**WORK INSTRUCTION:** From the first line to the last, print the data exactly as it appears.

---

{"formula": "In2Te5(II)", "sg": "C2/c", "case": "interstitial H", "xc": "r2SCAN+rVV10, against HSE06's band edges", "defect's deepest level, from the nearer band edge [eV]": 0.46, "defect's donor level, below the conduction-band bottom [eV]": 0.46, "defect's acceptor level, above the valence-band top [eV]": 0.90, "formation energy of interstitial H⁺ at the valence-band top [eV]": 0.67}
{"formula": "trigonal Ag3BiSe3", "sg": "P-31m", "xc": "r2SCAN+rVV10", "volume [Å³ per atom]": 24.0}
{"formula": "rhombohedral Na4Ge2Si3O12", "sg": "R-3c", "xc": "r2SCAN", "volume [Å³ per atom]": 11.0}
{"formula": "orthorhombic MgSn2O3", "sg": "Pnma", "xc": "the study of doping limits (r2SCAN, against HSE06's band edges)", "n-type doping limit below the conduction-band bottom [eV]": 0.42, "p-type doping limit above the valence-band top [eV]": -0.11}
{"formula": "delafossite CoPtO2", "xc": "r2SCAN", "shear modulus [GPa]": 118, "Young's modulus [GPa]": 308}
{"formula": "trigonal LiSnSbSe3(10-13) slab", "sg": "P3m1", "xc": "r2SCAN+rVV10", "surface energy [J/m²]": 0.35}
{"formula": "CaZnGe", "sg": "P63/mmc", "case": "(10-12) surface", "xc": "r2SCAN", "surface energy [J/m²]": 0.99}
{"formula": "MgBeSe2", "sg": "I-42d", "xc": "HSE06", "magnetic moment [μB per atom]": 0.00}
{"formula": "hexagonal EuAg4Ga", "sg": "P-6m2", "xc": "r2SCAN", "calculated band gap [eV]": 0.00}
{"formula": "Sr2BiV3O11", "sg": "P-1", "xc": "r2SCAN", "bulk modulus [GPa]": 70}
{"formula": "trigonal LaAl2Ge2(10-11) slab", "sg": "P-3m1", "xc": "r2SCAN+rVV10", "surface energy [J/m²]": 0.89}
{"formula": "orthorhombic LiBiSiO4", "sg": "Pnma", "case": "neutral point defect Va_{Si}", "xc": "r2SCAN", "change of the net moment by a vacancy [μB]": 2}
{"formula": "monoclinic Ag2ZnSiO4", "sg": "Pc", "xc": "DD-r2SCANH with spin-orbit coupling", "calculated band gap [eV]": 3.19}
{"formula": "hexagonal NaGaSiO4", "sg": "P6_3", "xc": "DD-r2SCANH with spin-orbit coupling", "calculated band gap [eV]": 8.28}
{"formula": "orthorhombic Mn5Ge", "sg": "Amm2", "xc": "r2SCAN", "bulk modulus [GPa]": 81}
{"formula": "cubic Ba4ZrAs4", "sg": "P-43n", "xc": "r2SCAN+rVV10", "volume [Å³ per atom]": 35.1}
{"formula": "TiGeSi", "sg": "C2/c", "case": "(11-1) surface", "xc": "LDA", "work function [eV]": 4.61}
{"formula": "cubic Eu3HgO(100) slab", "sg": "Pm-3m", "xc": "r2SCAN", "remark": "on the Eu2O side of (100), N next to Eu, H to O", "barrier to splitting adsorbed NH3 in r2SCAN [eV]": 0.80, "barrier to splitting gaseous NH3 in r2SCAN [eV]": 0.24, "energy of NH3's fragments side by side in r2SCAN [eV]": 0.18, "transition-state energy for splitting NH3 in r2SCAN [eV]": 0.244}
{"formula": "triclinic Lu4Ti3O12", "sg": "P-1", "xc": "the study of doping limits (r2SCAN, against HSE06's band edges)", "p-type doping limit above the valence-band top [eV]": 1.75, "n-type doping limit below the conduction-band bottom [eV]": 0.33}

---

**THE ANSWER:**
{"formula": "In2Te5(II)", "sg": "C2/c", "case": "interstitial H", "xc": "r2SCAN+rVV10, against HSE06's band edges", "defect's deepest level, from the nearer band edge [eV]": 0.46, "defect's donor level, below the conduction-band bottom [eV]": 0.46, "defect's acceptor level, above the valence-band top [eV]": 0.90, "formation energy of interstitial H⁺ at the valence-band top [eV]": 0.67}
{"formula": "trigonal Ag3BiSe3", "sg": "P-31m", "xc": "r2SCAN+rVV10", "volume [Å³ per atom]": 24.0}
{"formula": "rhombohedral Na4Ge2Si3O12", "sg": "R-3c", "xc": "r2SCAN", "volume [Å³ per atom]": 11.0}
{"formula": "orthorhombic MgSn2O3", "sg": "Pnma", "xc": "the study of doping limits (r2SCAN, against HSE06's band edges)", "n-type doping limit below the conduction-band bottom [eV]": 0.42, "p-type doping limit above the valence-band top [eV]": -0.11}
{"formula": "delafossite CoPtO2", "xc": "r2SCAN", "shear modulus [GPa]": 118, "Young's modulus [GPa]": 308}
{"formula": "trigonal LiSnSbSe3(10-13) slab", "sg": "P3m1", "xc": "r2SCAN+rVV10", "surface energy [J/m²]": 0.35}
{"formula": "CaZnGe", "sg": "P63/mmc", "case": "(10-12) surface", "xc": "r2SCAN", "surface energy [J/m²]": 0.99}
{"formula": "MgBeSe2", "sg": "I-42d", "xc": "HSE06", "magnetic moment [μB per atom]": 0.00}
{"formula": "hexagonal EuAg4Ga", "sg": "P-6m2", "xc": "r2SCAN", "calculated band gap [eV]": 0.00}
{"formula": "Sr2BiV3O11", "sg": "P-1", "xc": "r2SCAN", "bulk modulus [GPa]": 70}
{"formula": "trigonal LaAl2Ge2(10-11) slab", "sg": "P-3m1", "xc": "r2SCAN+rVV10", "surface energy [J/m²]": 0.89}
{"formula": "orthorhombic LiBiSiO4", "sg": "Pnma", "case": "neutral point defect Va_{Si}", "xc": "r2SCAN", "change of the net moment by a vacancy [μB]": 2}
{"formula": "monoclinic Ag2ZnSiO4", "sg": "Pc", "xc": "DD-r2SCANH with spin-orbit coupling", "calculated band gap [eV]": 3.19}
{"formula": "hexagonal NaGaSiO4", "sg": "P6_3", "xc": "DD-r2SCANH with spin-orbit coupling", "calculated band gap [eV]": 8.28}
{"formula": "orthorhombic Mn5Ge", "sg": "Amm2", "xc": "r2SCAN", "bulk modulus [GPa]": 81}
{"formula": "cubic Ba4ZrAs4", "sg": "P-43n", "xc": "r2SCAN+rVV10", "volume [Å³ per atom]": 35.1}
{"formula": "TiGeSi", "sg": "C2/c", "case": "(11-1) surface", "xc": "LDA", "work function [eV]": 4.61}
{"formula": "cubic Eu3HgO(100) slab", "sg": "Pm-3m", "xc": "r2SCAN", "remark": "on the Eu2O side of (100), N next to Eu, H to O", "barrier to splitting adsorbed NH3 in r2SCAN [eV]": 0.80, "barrier to splitting gaseous NH3 in r2SCAN [eV]": 0.24, "energy of NH3's fragments side by side in r2SCAN [eV]": 0.18, "transition-state energy for splitting NH3 in r2SCAN [eV]": 0.244}
{"formula": "triclinic Lu4Ti3O12", "sg": "P-1", "xc": "the study of doping limits (r2SCAN, against HSE06's band edges)", "p-type doping limit above the valence-band top [eV]": 1.75, "n-type doping limit below the conduction-band bottom [eV]": 0.33}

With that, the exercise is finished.